Look for the string "moments" in the listing below and copy every line in which it appears.

++++++

S -7.207 -4.122 -8.331
S -3.425 -4.086 -8.262
S -12.451 -6.997 -8.073
P -14.171 -12.261 -7.784
P -9.008 -9.148 -7.773
P -3.631 -6.019 -7.698
In -6.852 -11.808 -6.859
Cd -10.67 -12.307 -6.695
In -7.173 -6.306 -6.659
S -11.185 -6.097 -6.531
In -12.581 -9.357 -6.443
P -8.903 -9.249 -5.529
P -3.647 -6.267 -5.492
P -8.926 -3.164 -5.537
S -8.756 -11.261 -5.103
S -7.224 -8.298 -4.983
S -3.703 -8.184 -4.972
S -1.799 -5.29 -5.027
S -8.926 -5.122 -5.003
S -12.547 -11.468 -4.898
S -15.886 -11.388 -4.936
S -5.231 -5.217 -4.865
S -10.653 -8.515 -4.791
S -8.838 -7.295 -1.696
S -12.574 -7.176 -1.728
S -5.324 -7.065 -1.654
S -3.477 -4.25 -1.723
S -7.244 -4.089 -1.716
S -10.563 -4.028 -1.679
S -8.767 -1.092 -1.675
S -1.868 -1.066 -1.691
S -5.211 -0.926 -1.719
P -8.837 -9.226 -1.129
P -3.542 -6.19 -1.122
P -8.884 -3.067 -1.124
Cd -5.32 -9.236 -0.046
In -12.28 -9.134 -0.001

S in place of one Na atom (Cd2In6NaP12S37, charge -1), relaxed in r2SCAN+rVV10:
58
Lattice="-5.3336 -9.238 0 -10.6671 0 0 0 -6.1587 -13.3133" pbc="T T T"
In -12.33 -15.281 -13.291
In -12.444 -9.424 -13.302
Na -5.394 -9.229 -13.198
P -14.277 -12.347 -12.174
P -8.916 -9.227 -12.19
P -3.557 -6.204 -12.19
S -10.539 -14.475 -11.584
S -7.23 -14.378 -11.649
S -14.177 -14.331 -11.65
S -5.347 -11.481 -11.617
S -12.583 -11.42 -11.625
S -8.956 -11.164 -11.647
S -10.669 -8.325 -11.643
S -7.316 -8.155 -11.59
S -3.433 -8.146 -11.629
S -7.16 -10.149 -8.466
S -10.326 -3.996 -8.545
S -14.043 -10.347 -8.394
S -10.574 -10.21 -8.363
S -1.927 -7.156 -8.404
S -7.045 -4.127 -8.361
S -9.003 -7.293 -8.309
S -5.221 -7.134 -8.284
S -3.487 -4.2 -8.278
P -14.04 -12.287 -7.861
P -8.86 -9.256 -7.829
P -3.541 -6.167 -7.719
In -6.731 -12.116 -6.854
In -7.202 -6.331 -6.757
In -12.448 -9.112 -6.712
Cd -5.251 -3.166 -6.574
S -11.583 -5.116 -5.896
P -8.849 -9.29 -5.601
P -8.727 -3.054 -5.609
P -3.705 -6.306 -5.451
S -8.651 -11.295 -5.103
S -15.669 -11.189 -5.098
S -12.4 -11.208 -5.063
S -10.54 -8.386 -5.006
S -7.183 -8.334 -5.04
S -3.634 -8.257 -5.041
S -5.452 -5.412 -4.968
S -8.535 -4.922 -4.923
S -2.32 -5.14 -4.445
S -8.912 -7.288 -1.664
S -12.61 -7.171 -1.677
S -7.278 -4.056 -1.684
S -10.621 -4 -1.693
S -1.926 -1.058 -1.683
S -5.265 -0.928 -1.668
S -5.364 -7.085 -1.644
S -3.611 -4.246 -1.601
S -8.816 -1.09 -1.65
P -8.895 -9.22 -1.109
P -3.597 -6.21 -1.083
P -8.94 -3.064 -1.109
In -7.3 -6.105 -0.002
Cd -0.031 -0.024 -0.026

S in place of one Na atom (Cd2In6NaP12S37, charge +2, atomic moments summing to 0.7 μB), loosely relaxed in r2SCAN+rVV10:
58
Lattice="-5.3336 -9.238 0 -10.6671 0 0 0 -6.1587 -13.3133" pbc="T T T"
In -12.285 -15.285 -13.303
In -12.386 -9.413 -13.307
Na -5.306 -9.249 -13.261
P -14.22 -12.324 -12.209
P -8.854 -9.214 -12.199
P -3.515 -6.188 -12.192
S -7.182 -14.368 -11.653
S -14.135 -14.306 -11.674
S -10.604 -8.299 -11.659
S -10.497 -14.437 -11.612
S -5.292 -11.466 -11.628
S -12.542 -11.391 -11.619
S -8.907 -11.151 -11.65
S -7.24 -8.148 -11.611
S -3.382 -8.128 -11.599
S -15.884 -13.066 -8.476
S -7.314 -9.971 -8.521
S -5.205 -7.055 -8.365
S -10.748 -10.071 -8.288
S -9.068 -7.184 -8.274
S -7.205 -4.112 -8.328
S -3.428 -4.101 -8.274
S -14.153 -10.278 -8.234
S -12.485 -7.018 -8.069
P -14.165 -12.239 -7.786
P -8.998 -9.151 -7.775
P -3.655 -6.027 -7.7
In -6.833 -11.816 -6.879
Cd -10.666 -12.303 -6.699
In -7.202 -6.311 -6.65
S -11.241 -6.085 -6.544
In -12.55 -9.348 -6.415
P -8.897 -9.26 -5.533
P -3.669 -6.263 -5.488
P -8.923 -3.164 -5.543
S -8.728 -11.279 -5.126
S -7.213 -8.317 -4.984
S -3.699 -8.177 -4.96
S -1.844 -5.264 -5.033
S -8.942 -5.122 -5.013
S -12.544 -11.478 -4.89
S -15.881 -11.382 -4.946
S -5.262 -5.22 -4.873
S -10.629 -8.54 -4.775
S -8.866 -7.295 -1.679
S -12.552 -7.177 -1.717
S -5.318 -7.066 -1.664
S -3.476 -4.255 -1.722
S -7.24 -4.083 -1.71
S -10.566 -4.023 -1.677
S -8.768 -1.09 -1.661
S -1.876 -1.067 -1.683
S -5.217 -0.935 -1.674
P -8.844 -9.224 -1.114
P -3.533 -6.199 -1.13
P -8.889 -3.069 -1.122
Cd -15.985 -9.241 -0.052
In -7.268 -6.11 -0.006

S in place of one Cd atom (CdIn6Na2P12S37, charge +2), loosely relaxed in r2SCAN+rVV10:
58
Lattice="-5.3336 -9.238 0 -10.6671 0 0 0 -6.1587 -13.3133" pbc="T T T"
In -12.444 -15.328 -13.282
In -12.331 -9.678 -13.14
P -14.331 -12.421 -12.188
P -8.867 -9.253 -12.197
P -3.588 -6.326 -12.197
S -7.068 -14.565 -11.807
S -14.329 -14.39 -11.669
S -5.381 -11.49 -11.66
S -8.899 -11.209 -11.716
S -3.426 -8.248 -11.652
S -7.249 -8.191 -11.62
S -10.458 -14.521 -11.521
S -12.625 -11.582 -11.503
S -10.639 -8.442 -11.54
S -7.211 -10.217 -8.385
S -10.645 -10.117 -8.361
S -8.829 -7.298 -8.369
S -1.924 -7.116 -8.386
S -10.557 -3.978 -8.36
S -14.201 -10.339 -8.347
S -5.245 -7.089 -8.304
S -7.213 -4.122 -8.345
S -3.449 -4.146 -8.327
P -14.188 -12.275 -7.795
P -8.862 -9.244 -7.805
P -3.569 -6.122 -7.765
Cd -10.658 -12.298 -6.711
In -6.946 -12.172 -6.668
In -12.598 -9.159 -6.679
In -7.077 -6.32 -6.644
Na -10.654 -6.145 -6.629
P -8.91 -9.226 -5.568
P -8.852 -3.086 -5.555
P -3.512 -6.109 -5.534
S -15.829 -11.332 -4.97
S -12.518 -11.266 -5.02
S -8.806 -11.213 -5.031
S -10.65 -8.373 -4.994
S -7.237 -8.299 -4.955
S -3.558 -8.043 -4.983
S -5.273 -5.208 -4.977
S -8.739 -5.031 -4.989
S -1.896 -5.049 -4.96
S -5.328 -7 -1.777
S -7.302 -3.938 -1.803
S -5.161 -0.912 -1.753
S -12.548 -7.197 -1.661
S -10.652 -3.955 -1.697
S -8.965 -7.197 -1.599
S -3.446 -4.252 -1.638
S -8.93 -1.032 -1.635
S -1.75 -0.867 -1.515
P -8.935 -9.115 -1.08
P -3.539 -6.211 -1.12
P -8.972 -3.001 -1.129
In -7.202 -5.944 -0.167
Na -5.342 -3.076 -0.017
S -0.433 -0.024 -0.016

S in place of one Cd atom (CdIn6Na2P12S37, charge -2), relaxed in r2SCAN+rVV10:
58
Lattice="-5.3336 -9.238 0 -10.6671 0 0 0 -6.1587 -13.3133" pbc="T T T"
S -6.175 -14.428 -12.621
P -13.973 -12.219 -12.267
P -8.712 -9.264 -12.282
P -3.596 -6.253 -12.049
S -8.64 -11.234 -11.827
S -5.035 -11.295 -11.734
S -12.302 -11.218 -11.747
S -10.392 -8.324 -11.682
S -7.106 -8.19 -11.703
S -3.337 -8.215 -11.66
S -13.828 -14.107 -11.582
S -5.308 -5.398 -11.524
S -2.147 -5.144 -11.064
S -14.299 -10.449 -8.353
S -7.356 -10.322 -8.372
S -10.678 -4.076 -8.357
S -10.774 -10.213 -8.32
S -8.951 -7.397 -8.346
S -5.37 -7.207 -8.282
S -2.054 -7.24 -8.329
S -3.617 -4.259 -8.264
S -7.325 -4.209 -8.319
P -14.306 -12.373 -7.786
P -8.999 -9.343 -7.776
P -3.705 -6.24 -7.73
In -7.094 -12.28 -6.671
Cd -5.469 -3.135 -6.67
In -12.731 -9.255 -6.644
In -7.199 -6.402 -6.634
Na -10.78 -6.254 -6.613
P -8.997 -3.178 -5.553
P -9.026 -9.319 -5.542
P -3.65 -6.211 -5.505
S -12.674 -11.355 -4.996
S -5.31 -11.425 -4.985
S -8.932 -11.303 -5.018
S -10.758 -8.469 -4.958
S -7.353 -8.378 -4.951
S -5.401 -5.287 -4.989
S -8.876 -5.121 -4.981
S -2.021 -5.145 -4.974
S -3.661 -8.137 -4.931
S -4.98 -6.964 -1.903
S -3.246 -4.136 -1.751
S -10.404 -3.981 -1.762
S -7.081 -3.984 -1.844
S -1.885 -1.019 -1.762
S -12.296 -7.077 -1.707
S -8.791 -1.026 -1.67
S -8.837 -7.217 -1.584
S -5.147 -0.812 -1.621
P -3.309 -6.099 -1.209
P -8.751 -2.994 -1.2
P -8.736 -9.148 -1.021
In -6.89 -6.073 -0.232
In -12.394 -9.123 -0.083
In -12.168 -3.031 -0.075
Na -5.163 -3.032 -0.107

S in place of one Cd atom (CdIn6Na2P12S37, charge +1, atomic moments summing to 0.7 μB), loosely relaxed in r2SCAN+rVV10:
58
Lattice="-5.3336 -9.238 0 -10.6671 0 0 0 -6.1587 -13.3133" pbc="T T T"
In -12.488 -15.323 -13.297
In -12.288 -9.672 -13.103
P -14.324 -12.416 -12.201
P -8.853 -9.282 -12.195
P -3.623 -6.311 -12.204
S -7.119 -14.531 -11.843
S -8.848 -11.251 -11.755
S -14.353 -14.387 -11.697
S -5.372 -11.488 -11.669
S -7.243 -8.199 -11.624
S -3.427 -8.221 -11.635
S -10.503 -14.51 -11.545
S -12.615 -11.598 -11.497
S -10.604 -8.513 -11.491
S -7.221 -10.224 -8.37
S -1.914 -7.13 -8.375
S -14.213 -10.341 -8.335
S -10.649 -10.134 -8.315
S -8.84 -7.306 -8.349
S -5.241 -7.087 -8.322
S -3.437 -4.153 -8.333
S -7.219 -4.124 -8.346
S -10.555 -3.986 -8.348
P -14.188 -12.275 -7.783
P -8.87 -9.251 -7.779
P -3.565 -6.128 -7.775
Cd -10.654 -12.303 -6.71
In -6.944 -12.177 -6.66
In -12.596 -9.168 -6.668
In -7.07 -6.313 -6.655
Na -10.66 -6.153 -6.609
P -8.85 -3.091 -5.551
P -8.901 -9.222 -5.548
P -3.519 -6.107 -5.545
S -15.827 -11.343 -4.957
S -12.519 -11.271 -5.008
S -8.792 -11.206 -5.009
S -10.64 -8.372 -4.97
S -7.223 -8.288 -4.953
S -3.562 -8.042 -4.992
S -5.272 -5.19 -5.009
S -8.737 -5.037 -4.987
S -1.904 -5.047 -4.961
S -5.292 -6.913 -1.832
S -7.275 -3.915 -1.811
S -5.212 -0.911 -1.75
S -12.533 -7.166 -1.657
S -10.627 -3.97 -1.683
S -8.956 -7.209 -1.637
S -3.394 -4.195 -1.598
S -8.941 -1.037 -1.636
S -1.817 -0.913 -1.518
P -8.973 -9.119 -1.096
P -3.526 -6.171 -1.13
P -8.955 -3.004 -1.124
In -7.157 -5.957 -0.215
Na -5.328 -3.073 -0.001
S -0.516 -0.036 -0.047

S in place of one Cd atom (CdIn6Na2P12S37, charge -1, atomic moments summing to 0.7 μB), relaxed in r2SCAN+rVV10:
58
Lattice="-5.3336 -9.238 0 -10.6671 0 0 0 -6.1587 -13.3133" pbc="T T T"
S -6.087 -14.476 -12.498
P -14.012 -12.199 -12.28
P -8.696 -9.26 -12.285
P -3.631 -6.318 -12.07
S -8.591 -11.224 -11.828
S -14.008 -14.155 -11.676
S -12.313 -11.316 -11.693
S -5.058 -11.271 -11.733
S -7.105 -8.149 -11.716
S -10.399 -8.381 -11.65
S -3.34 -8.244 -11.615
S -5.302 -5.361 -11.561
S -7.563 -14.298 -11.131
S -14.311 -10.444 -8.35
S -7.358 -10.319 -8.364
S -8.958 -7.396 -8.353
S -10.691 -4.073 -8.358
S -10.777 -10.214 -8.324
S -5.369 -7.19 -8.306
S -2.045 -7.228 -8.347
S -7.341 -4.212 -8.341
S -3.604 -4.25 -8.272
P -14.315 -12.373 -7.791
P -9.003 -9.34 -7.775
P -3.699 -6.234 -7.745
In -7.087 -12.27 -6.652
In -12.725 -9.254 -6.657
Cd -5.468 -3.142 -6.687
In -7.202 -6.411 -6.644
Na -10.783 -6.248 -6.613
P -8.995 -3.179 -5.557
P -9.028 -9.314 -5.541
P -3.651 -6.214 -5.521
S -12.668 -11.356 -5.012
S -5.302 -11.425 -4.968
S -8.931 -11.298 -5.013
S -10.765 -8.464 -4.964
S -3.672 -8.144 -4.953
S -5.405 -5.292 -5.004
S -8.871 -5.122 -4.987
S -2.029 -5.149 -4.97
S -7.355 -8.378 -4.942
S -4.984 -6.95 -1.877
S -7.072 -3.95 -1.864
S -12.293 -7.064 -1.694
S -3.229 -4.114 -1.729
S -10.395 -4.005 -1.746
S -8.819 -1.027 -1.685
S -1.811 -0.981 -1.667
S -5.122 -0.812 -1.678
S -8.781 -7.223 -1.469
P -3.304 -6.079 -1.209
P -8.751 -2.994 -1.202
P -8.735 -9.182 -1.016
In -6.825 -6.005 -0.239
In -12.403 -9.155 -0.141
Na -5.162 -3.004 -0.116
In -12.133 -3.091 -0.047

S in place of one In atom (Cd2In5Na2P12S37, charge +1), loosely relaxed in r2SCAN+rVV10:
58
Lattice="-5.3336 -9.238 0 -10.6671 0 0 0 -6.1587 -13.3133" pbc="T T T"
In -7.326 -12.23 -13.31
In -12.378 -9.447 -13.274
Na -5.382 -9.281 -13.289
P -3.589 -6.218 -12.296
P -8.863 -9.19 -12.202
P -14.228 -12.336 -12.101
S -10.71 -14.407 -11.858
S -13.998 -14.351 -11.682
S -7.359 -14.341 -11.659
S -10.647 -8.28 -11.673
S -3.504 -8.117 -11.663
S -5.335 -11.558 -11.556
S -8.94 -11.125 -11.621
S -7.268 -8.141 -11.606
S -12.587 -11.347 -11.518
S -7.22 -10.227 -8.365
S -5.246 -7.059 -8.366
S -1.916 -7.14 -8.364
S -14.235 -10.344 -8.301
S -10.657 -10.131 -8.326
S -8.847 -7.311 -8.345
S -3.446 -4.153 -8.313
S -7.224 -4.115 -8.346
S -10.558 -4.003 -8.328
P -14.196 -12.282 -7.764
P -8.876 -9.261 -7.782
P -3.565 -6.131 -7.773
Cd -10.666 -12.317 -6.709
In -6.95 -12.181 -6.652
In -12.591 -9.18 -6.658
In -7.07 -6.331 -6.661
Na -10.664 -6.166 -6.592
P -8.898 -9.245 -5.552
P -3.529 -6.127 -5.539
P -8.853 -3.109 -5.536
S -12.518 -11.292 -4.996
S -8.816 -11.232 -5.024
S -10.631 -8.394 -4.954
S -7.21 -8.319 -4.976
S -3.551 -8.059 -4.966
S -5.285 -5.226 -4.998
S -8.732 -5.056 -4.98
S -1.912 -5.068 -4.956
S -15.834 -11.365 -4.943
S -8.863 -7.261 -1.737
S -3.42 -4.358 -1.703
S -7.273 -4.099 -1.711
S -10.6 -3.985 -1.689
S -8.765 -1.1 -1.712
S -2.007 -1.105 -1.732
S -5.279 -7.119 -1.623
S -5.419 -0.787 -1.601
S -12.418 -7.209 -1.441
P -8.901 -9.179 -1.182
P -8.908 -3.046 -1.123
P -3.556 -6.234 -0.992
Cd -10.602 -0.063 -0.071
S -12.215 -8.974 -0.017

S in place of one In atom (Cd2In5Na2P12S37, charge -1), loosely relaxed in r2SCAN+rVV10:
58
Lattice="-5.3336 -9.238 0 -10.6671 0 0 0 -6.1587 -13.3133" pbc="T T T"
In -7.178 -12.23 -13.243
S -6.287 -6.312 -13.192
Na -5.524 -9.091 -13.129
P -14.265 -12.375 -12.211
P -3.367 -6.226 -12.247
S -10.446 -14.31 -12.075
P -8.98 -9.387 -12.144
S -9.139 -11.382 -11.764
S -10.756 -8.413 -11.754
S -7.117 -14.403 -11.629
S -14.125 -14.289 -11.599
S -12.618 -11.367 -11.609
S -5.312 -11.429 -11.595
S -3.454 -8.108 -11.641
S -7.481 -8.469 -11.304
S -1.948 -7.12 -8.365
S -5.286 -7.042 -8.374
S -14.257 -10.339 -8.312
S -7.278 -10.253 -8.347
S -10.698 -10.123 -8.32
S -8.895 -7.303 -8.317
S -7.263 -4.108 -8.342
S -3.48 -4.144 -8.322
S -10.602 -3.984 -8.318
P -14.233 -12.273 -7.766
P -8.918 -9.257 -7.773
P -3.602 -6.117 -7.78
Cd -10.699 -12.312 -6.712
In -12.63 -9.161 -6.666
In -7.106 -6.314 -6.662
In -6.988 -12.179 -6.623
Na -10.702 -6.142 -6.58
P -8.94 -9.23 -5.546
P -3.57 -6.119 -5.547
P -8.884 -3.093 -5.534
S -12.549 -11.276 -5.003
S -8.863 -11.208 -4.997
S -10.672 -8.369 -4.961
S -7.245 -8.31 -4.988
S -3.617 -8.057 -5.01
S -5.322 -5.215 -4.999
S -8.759 -5.039 -4.975
S -1.964 -5.045 -4.956
S -15.859 -11.352 -4.929
S -12.639 -6.971 -1.887
S -10.555 -4.118 -1.758
S -1.776 -1.089 -1.751
S -10.523 -9.988 -1.679
S -8.709 -7.283 -1.72
S -7.233 -4.119 -1.652
S -5.346 -7.067 -1.623
S -3.717 -4.129 -1.566
S -8.67 -1.207 -1.648
P -8.659 -9.191 -1.172
P -3.553 -6.15 -1.152
P -8.916 -3.13 -1.089
Cd -15.682 -9.261 -0.056
In -12.396 -3.401 -0.122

++++++

# [Exercise response]
S in place of one Na atom (Cd2In6NaP12S37, charge +2, atomic moments summing to 0.7 μB), loosely relaxed in r2SCAN+rVV10:
S in place of one Cd atom (CdIn6Na2P12S37, charge +1, atomic moments summing to 0.7 μB), loosely relaxed in r2SCAN+rVV10:
S in place of one Cd atom (CdIn6Na2P12S37, charge -1, atomic moments summing to 0.7 μB), relaxed in r2SCAN+rVV10:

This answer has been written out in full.